WORK TO BE COMPLETED:
For the listing that follows, give again exactly the lines from the one with "[surrogate HSE06] 2H-MoS2" to the one with "[ML-estimated HSE06] h-BN, carbon-zirconium", including both.

RECORDS FOR THIS TASK:
Estimated by a model fitted to DFT

[estimated HSE06] diamond-cubic Ge in Fd-3m, In on Ge's site next to Si on Ge's site: Eb (positive = bound) for In_Ge′ + Si_Ge^{×} -> (In_Ge-Si_Ge)′ = 0 eV
[surrogate HSE06] zircon (ZrSiO4), copper-silicon pair (Cu_Zr–Si_i): Eb (positive = bound) for Cu_Zr′′′ + Si_i^{••} -> (Cu_Zr-Si_i)′ = 4.54 eV
[ML-HSE06] A-type La2O3, bromine-magnesium pair (Br_O–Mg_La): Eb (positive = bound) for Br_O′ + Mg_La′ -> (Br_O-Mg_La)′′ = 0.76 eV
[surrogate HSE06] 4H-SiC in P63mc, B on Si's site next to Bi on Si's site: Eb (positive = bound) for Fermi level at the conduction band minimum = 0 eV
[ML-HSE06] diamond (C), fluorine-tin pair (F_C–Sn_C): Eb (positive = bound) for neutral pair from neutral constituents = 4.18 eV
[ML-predicted HSE06] cubic Y2O3 in Ia-3, cubic, iron-tantalum pair (Fe_Y–Ta_Y): Eb (positive = bound) for Fe_Y′ + Ta_Y^{••} -> (Fe_Y-Ta_Y)^{•} = 0.89 eV
[ML-estimated HSE06] monoclinic ZrO2 in P21/c, Cl on O's site next to P on O's site: Eb (positive = bound) for Fermi level in the middle of the gap = 0.51 eV
[ML-estimated HSE06] corundum (Al2O3), beryllium-lithium pair (Be_Al–Li_Al): Eb (positive = bound) for neutral pair from neutral constituents = 0.93 eV
[estimated HSE06] alpha-quartz SiO2, zinc-zirconium pair (Zn_Si–Zr_Si): Eb (positive = bound) for neutral pair from neutral constituents = 1.02 eV
[ML-estimated HSE06] bixbyite In2O3, indium-yttrium pair (In_O–Y_In): Eb (positive = bound) for In_O^{•} + Y_In^{×} -> (In_O-Y_In)^{•} = 0.26 eV
[ML-predicted HSE06] 2H-WSe2, beryllium-scandium pair (Be_W–Sc_W): Eb (positive = bound) for neutral pair from neutral constituents = 1.22 eV
[ML-HSE06] ordered Hf0.5Zr0.5O2 in Pc, monoclinic, arsenic-tungsten pair (As_Zr–W_Zr), an ordered alloy: Eb (positive = bound) for As_Zr′′′ + W_Zr′′ -> (As_Zr-W_Zr)′′′′′ = -0.22 eV
[estimated HSE06] CuAu-I ordered In0.5Ga0.5As, molybdenum-titanium pair (Mo_In–Ti_Ga), an ordered alloy: Eb (positive = bound) for neutral pair from neutral constituents = 0.04 eV
[ML-estimated HSE06] tetragonal rutile tin dioxide, rhenium dopant on a tin site complexed with a tin monovacancy: Eb (positive = bound) for Re_Sn^{•} + Vac_Sn′ -> (Re_Sn-Vac_Sn)^{×} = 4.12 eV
[estimated HSE06] zinc-blende ZnS in F-43m, cubic, cadmium-copper pair (Cd_Zn–Cu_i): Eb (positive = bound) for Cd_Zn^{×} + Cu_i^{••} -> (Cd_Zn-Cu_i)^{••} = 0.17 eV
[ML-estimated HSE06] wurtzite GaN in P63mc, Se on N's site next to interstitial F: Eb (positive = bound) for Se_N^{•} + F_i^{•} -> (Se_N-F_i)^{••} = -0.33 eV
[ML-estimated HSE06] rutile GeO2 in P42/mnm, Cu on Ge's site next to N on O's site: Eb (positive = bound) for neutral pair from neutral constituents = 1.69 eV
[surrogate HSE06] β-Ga2O3 in C2/m, monoclinic, vacancy-chromium pair (Vac_Ga–Cr_i): Eb (positive = bound) for Vac_Ga′′ + Cr_i^{••} -> (Vac_Ga-Cr_i)^{×} = 4.4 eV
[estimated HSE06] β-Si3N4 in P6_3/m, hexagonal, tantalum-oxygen pair (Ta_Si–O_i): Eb (positive = bound) for Fermi level at the valence band maximum = 0.68 eV
[surrogate HSE06] 2H-MoS2 in P63/mmc, Mg on Mo's site next to P on Mo's site: Eb (positive = bound) for Fermi level at the valence band maximum = 0.86 eV
[estimated HSE06] wurtzite AlN in P63mc, Ga on Al's site next to Si on N's site: Eb (positive = bound) for Fermi level in the middle of the gap = 0.38 eV
[ML-HSE06] rutile TiO2, copper-nitrogen pair (Cu_Ti–N_O): Eb (positive = bound) for Cu_Ti′′ + N_O^{•••} -> (Cu_Ti-N_O)^{•} = 1.51 eV
[ML-estimated HSE06] h-BN, carbon-zirconium pair (C_B–Zr_B): Eb (positive = bound) for C_B^{×} + Zr_B^{•} -> (C_B-Zr_B)^{•} = 0.86 eV
[estimated HSE06] InGaZnO4 in P2/m, monoclinic, defect pair of aluminum incorporated on the zinc sublattice and interstitial vanadium, an ordered alloy: Eb (positive = bound) for neutral pair from neutral constituents = 0.09 eV
[ML-HSE06] monoclinic HfO2 in P21/c, Na on Hf's site next to Y on Hf's site: Eb (positive = bound) for Na_Hf^{•} + Y_Hf^{×} -> (Na_Hf-Y_Hf)^{•} = 0.65 eV
[surrogate HSE06] GaAs, tin-nickel pair (Sn_Ga–Ni_i): Eb (positive = bound) for neutral pair from neutral constituents = 0.04 eV
[surrogate HSE06] ceria (CeO2) in Fm-3m, cubic, chlorine-cobalt pair (Cl_O–Co_i): Eb (positive = bound) for Cl_O^{•} + Co_i^{•} -> (Cl_O-Co_i)^{••} = 0.17 eV
[ML-estimated HSE06] Si, chromium-nitrogen pair (Cr_i–N_i): Eb (positive = bound) for Cr_i^{•} + N_i′ -> (Cr_i-N_i)^{×} = 1.89 eV
[ML-predicted HSE06] cubic Sc2O3 in Ia-3, cubic, titanium-chlorine pair (Ti_Sc–Cl_i): Eb (positive = bound) for Ti_Sc^{×} + Cl_i′ -> (Ti_Sc-Cl_i)′ = 0.61 eV
[ML-predicted HSE06] InP, carbon-strontium pair (C_P–Sr_In): Eb (positive = bound) for neutral pair from neutral constituents = 0.89 eV
[surrogate HSE06] ZnSe, barium-copper pair (Ba_Zn–Cu_Zn): Eb (positive = bound) for neutral pair from neutral constituents = 0.22 eV
[ML-predicted HSE06] ZnO, phosphorus-antimony pair (P_O–Sb_Zn): Eb (positive = bound) for P_O′ + Sb_Zn^{••} -> (P_O-Sb_Zn)^{•} = 1.7 eV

OUTPUT OF THE EXERCISE:
[surrogate HSE06] 2H-MoS2 in P63/mmc, Mg on Mo's site next to P on Mo's site: Eb (positive = bound) for Fermi level at the valence band maximum = 0.86 eV
[estimated HSE06] wurtzite AlN in P63mc, Ga on Al's site next to Si on N's site: Eb (positive = bound) for Fermi level in the middle of the gap = 0.38 eV
[ML-HSE06] rutile TiO2, copper-nitrogen pair (Cu_Ti–N_O): Eb (positive = bound) for Cu_Ti′′ + N_O^{•••} -> (Cu_Ti-N_O)^{•} = 1.51 eV
[ML-estimated HSE06] h-BN, carbon-zirconium pair (C_B–Zr_B): Eb (positive = bound) for C_B^{×} + Zr_B^{•} -> (C_B-Zr_B)^{•} = 0.86 eV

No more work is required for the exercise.